### Work request
Up to and including the final line, please copy every line exactly, starting from the one that contains "the triclinic BaSrBiSbO6" in the material below.

══ Provided material

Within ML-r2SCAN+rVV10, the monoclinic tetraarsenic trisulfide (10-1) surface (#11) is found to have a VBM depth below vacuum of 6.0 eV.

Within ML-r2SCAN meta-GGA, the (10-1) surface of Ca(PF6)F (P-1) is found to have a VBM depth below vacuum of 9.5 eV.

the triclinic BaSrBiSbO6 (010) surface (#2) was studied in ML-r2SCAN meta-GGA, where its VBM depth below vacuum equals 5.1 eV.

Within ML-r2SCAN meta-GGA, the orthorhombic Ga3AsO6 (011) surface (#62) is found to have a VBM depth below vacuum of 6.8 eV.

════

### Problem solution
the triclinic BaSrBiSbO6 (010) surface (#2) was studied in ML-r2SCAN meta-GGA, where its VBM depth below vacuum equals 5.1 eV.

Within ML-r2SCAN meta-GGA, the orthorhombic Ga3AsO6 (011) surface (#62) is found to have a VBM depth below vacuum of 6.8 eV.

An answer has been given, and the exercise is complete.